Below are some records; return each one exactly.

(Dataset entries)
-------
Machine-learning estimates, not calculations

At the ML-predicted r²SCAN+rVV10 level, Fe3Al2Si4(021)/Si(110) (remark: this method failed a lab check: work of separation) shows a work of interfacial separation of 2.7 J/m2.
Surrogate-model predictions

[ML-r2SCAN+rVV10] tetragonal calcium tungstate (001)/monoclinic zirconium trisulfide (001): work of separation = 0.25 J/m²
[ML-r2SCAN+rVV10] titanium disilicide (111) (Fddd)/tantalum nitride (10-10) (P-62m): work of separation = 3.11 J/m²
[ML-r2SCAN+rVV10] I4/mmm TiAl3(101) on P6/mmm CoSn(20-21): work of separation = 2.96 J/m²
[ML-r2SCAN+rVV10] Sr-terminated strontium zirconate (101) (orthorhombic perovskite type) with a nickel monoaluminide (110) overlayer (remark: this method failed a lab check: a work of adhesion's change between two substrates): work of separation = 1.44 J/m²
[ML-r2SCAN+rVV10] Cmcm HfSi2(010) on Fm-3m Rb2TeCl6(111) (remark: this method failed a lab check: work of separation): work of separation = 1.71 J/m²
[ML-r2SCAN+rVV10] cubic radium(110)/hexagonal tungsten carbide (10-10): work of separation = 2.2 J/m²
[ML-r2SCAN+rVV10] hexagonal NbAu2(11-20)/tetragonal iron palladium (001): work of separation = 4.12 J/m²
[ML-r2SCAN+rVV10] hexagonal lutetium(0001)/trigonal BaMg2Sb2(0001) (remark: this method failed a lab check: work of separation): work of separation = 1.56 J/m²
[ML-r2SCAN+rVV10] R-3m Sr2NI(10-14) on Pnma PbCl2(001): work of separation = 0.54 J/m²
[ML-r2SCAN+rVV10] orthorhombic Pb2OClF(010)/cubic cadmium selenide (110): work of separation = 0.35 J/m²
[ML-r2SCAN+rVV10] orthorhombic Hf3AlN(001)/cubic strontium zirconate (110) (remark: this method failed a lab check: work of separation): work of separation = 2.04 J/m²
[ML-r2SCAN+rVV10] cubic niobium monoxide (100)/hexagonal tungsten mononitride (10-12): work of separation = 4.67 J/m²
[ML-r2SCAN+rVV10] cubic cesium hydride (110)/cubic magnesium oxide (100): work of separation = 0.37 J/m²
[ML-r2SCAN+rVV10] orthorhombic iridium monosilicide (011)/orthorhombic Zr3AlN(001): work of separation = 3.74 J/m²
[ML-r2SCAN+rVV10] cubic LiZn(110)/hexagonal niobium digermanide (10-10): work of separation = 2.09 J/m²
[ML-r2SCAN+rVV10] monoclinic strontium pyroborate (001)/monoclinic HgCdO2(11-1): work of separation = 0.77 J/m²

Rough figures, taken from calculations and perturbed at random.

Note on Pt migration by the interstitial mechanism in Si3N4 (P63/m, β-phase, charge 0): migration barrier (along [0 0 1]) with approximate HSE is 0.66 eV.
Using approximate HSE, we find that the migration barrier (in all three dimensions) for diffusion of yttrium-site iron via yttrium vacancies in bixbyite Y$_2$O$_3$ (Ia$\bar{3}$, no. 206, charge state -3, unpaired electrons: 5) is 2.68 eV.
Our approximate r²SCAN estimate of the migration barrier (in all three dimensions) for diffusion of platinum-site tungsten via platinum vacancies in fcc Pt (Fm$\bar{3}$m, no. 225) is 2.66 eV.
Density functional theory with approximate HSE puts the migration barrier (in all three dimensions) for interstitial cobalt diffusion in zinc-blende GaP (F$\bar{4}$3m, no. 216, charge state +1, unpaired electrons: 2) at about 0.94 eV.
Within approximate r²SCAN, the migration barrier (in all three dimensions) for interstitial phosphorus diffusion in rhombohedral AlLaO$_3$ (R$\bar{3}$c, no. 167, charge state -1) (remark: r2SCAN's barrier changed by -0.32 eV from the smaller supercell to the larger, so it may not be converged in the cell's size) comes to about 1.31 eV.
[approximate r²SCAN] The migration barrier (along [1 -1 0]) for diffusion of germanium-site gallium via germanium vacancies in rutile GeO$_2$ (P4$_2$/mnm, no. 136, charge state -5) (remark: The guest and the vacancy have formal charges of one sign, so they may repel, and be kept together only by the definition) is about 2.52 eV.
Result for Al migration by the vacancy mechanism in Ga2O3 (C2/m, β-phase, on Ga's site, paired with a vacancy of Ga, charge -3) (remark: r2SCAN's barrier changed by -0.31 eV from the smaller supercell to the larger, so it may not be converged in the cell's size), approximate r²SCAN level, migration barrier (along [0 1 0]): about 2.18 eV.
The migration barrier (within the (0 0 1) plane) that approximate HSE assigns to interstitial nickel diffusion in rhombohedral YOF (R$\bar{3}$m, no. 166, charge state 0) is about 1.14 eV.
In the approximate r²SCAN description of interstitial arsenic diffusion in hexagonal BN (P6$_3$/mmc, no. 194, charge state +1, unpaired electrons: 2), the migration barrier (within the (0 0 1) plane) is about 0.44 eV.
-------
### Task output
Machine-learning estimates, not calculations

At the ML-predicted r²SCAN+rVV10 level, Fe3Al2Si4(021)/Si(110) (remark: this method failed a lab check: work of separation) shows a work of interfacial separation of 2.7 J/m2.
Surrogate-model predictions

[ML-r2SCAN+rVV10] tetragonal calcium tungstate (001)/monoclinic zirconium trisulfide (001): work of separation = 0.25 J/m²
[ML-r2SCAN+rVV10] titanium disilicide (111) (Fddd)/tantalum nitride (10-10) (P-62m): work of separation = 3.11 J/m²
[ML-r2SCAN+rVV10] I4/mmm TiAl3(101) on P6/mmm CoSn(20-21): work of separation = 2.96 J/m²
[ML-r2SCAN+rVV10] Sr-terminated strontium zirconate (101) (orthorhombic perovskite type) with a nickel monoaluminide (110) overlayer (remark: this method failed a lab check: a work of adhesion's change between two substrates): work of separation = 1.44 J/m²
[ML-r2SCAN+rVV10] Cmcm HfSi2(010) on Fm-3m Rb2TeCl6(111) (remark: this method failed a lab check: work of separation): work of separation = 1.71 J/m²
[ML-r2SCAN+rVV10] cubic radium(110)/hexagonal tungsten carbide (10-10): work of separation = 2.2 J/m²
[ML-r2SCAN+rVV10] hexagonal NbAu2(11-20)/tetragonal iron palladium (001): work of separation = 4.12 J/m²
[ML-r2SCAN+rVV10] hexagonal lutetium(0001)/trigonal BaMg2Sb2(0001) (remark: this method failed a lab check: work of separation): work of separation = 1.56 J/m²
[ML-r2SCAN+rVV10] R-3m Sr2NI(10-14) on Pnma PbCl2(001): work of separation = 0.54 J/m²
[ML-r2SCAN+rVV10] orthorhombic Pb2OClF(010)/cubic cadmium selenide (110): work of separation = 0.35 J/m²
[ML-r2SCAN+rVV10] orthorhombic Hf3AlN(001)/cubic strontium zirconate (110) (remark: this method failed a lab check: work of separation): work of separation = 2.04 J/m²
[ML-r2SCAN+rVV10] cubic niobium monoxide (100)/hexagonal tungsten mononitride (10-12): work of separation = 4.67 J/m²
[ML-r2SCAN+rVV10] cubic cesium hydride (110)/cubic magnesium oxide (100): work of separation = 0.37 J/m²
[ML-r2SCAN+rVV10] orthorhombic iridium monosilicide (011)/orthorhombic Zr3AlN(001): work of separation = 3.74 J/m²
[ML-r2SCAN+rVV10] cubic LiZn(110)/hexagonal niobium digermanide (10-10): work of separation = 2.09 J/m²
[ML-r2SCAN+rVV10] monoclinic strontium pyroborate (001)/monoclinic HgCdO2(11-1): work of separation = 0.77 J/m²

Rough figures, taken from calculations and perturbed at random.

Note on Pt migration by the interstitial mechanism in Si3N4 (P63/m, β-phase, charge 0): migration barrier (along [0 0 1]) with approximate HSE is 0.66 eV.
Using approximate HSE, we find that the migration barrier (in all three dimensions) for diffusion of yttrium-site iron via yttrium vacancies in bixbyite Y$_2$O$_3$ (Ia$\bar{3}$, no. 206, charge state -3, unpaired electrons: 5) is 2.68 eV.
Our approximate r²SCAN estimate of the migration barrier (in all three dimensions) for diffusion of platinum-site tungsten via platinum vacancies in fcc Pt (Fm$\bar{3}$m, no. 225) is 2.66 eV.
Density functional theory with approximate HSE puts the migration barrier (in all three dimensions) for interstitial cobalt diffusion in zinc-blende GaP (F$\bar{4}$3m, no. 216, charge state +1, unpaired electrons: 2) at about 0.94 eV.
Within approximate r²SCAN, the migration barrier (in all three dimensions) for interstitial phosphorus diffusion in rhombohedral AlLaO$_3$ (R$\bar{3}$c, no. 167, charge state -1) (remark: r2SCAN's barrier changed by -0.32 eV from the smaller supercell to the larger, so it may not be converged in the cell's size) comes to about 1.31 eV.
[approximate r²SCAN] The migration barrier (along [1 -1 0]) for diffusion of germanium-site gallium via germanium vacancies in rutile GeO$_2$ (P4$_2$/mnm, no. 136, charge state -5) (remark: The guest and the vacancy have formal charges of one sign, so they may repel, and be kept together only by the definition) is about 2.52 eV.
Result for Al migration by the vacancy mechanism in Ga2O3 (C2/m, β-phase, on Ga's site, paired with a vacancy of Ga, charge -3) (remark: r2SCAN's barrier changed by -0.31 eV from the smaller supercell to the larger, so it may not be converged in the cell's size), approximate r²SCAN level, migration barrier (along [0 1 0]): about 2.18 eV.
The migration barrier (within the (0 0 1) plane) that approximate HSE assigns to interstitial nickel diffusion in rhombohedral YOF (R$\bar{3}$m, no. 166, charge state 0) is about 1.14 eV.
In the approximate r²SCAN description of interstitial arsenic diffusion in hexagonal BN (P6$_3$/mmc, no. 194, charge state +1, unpaired electrons: 2), the migration barrier (within the (0 0 1) plane) is about 0.44 eV.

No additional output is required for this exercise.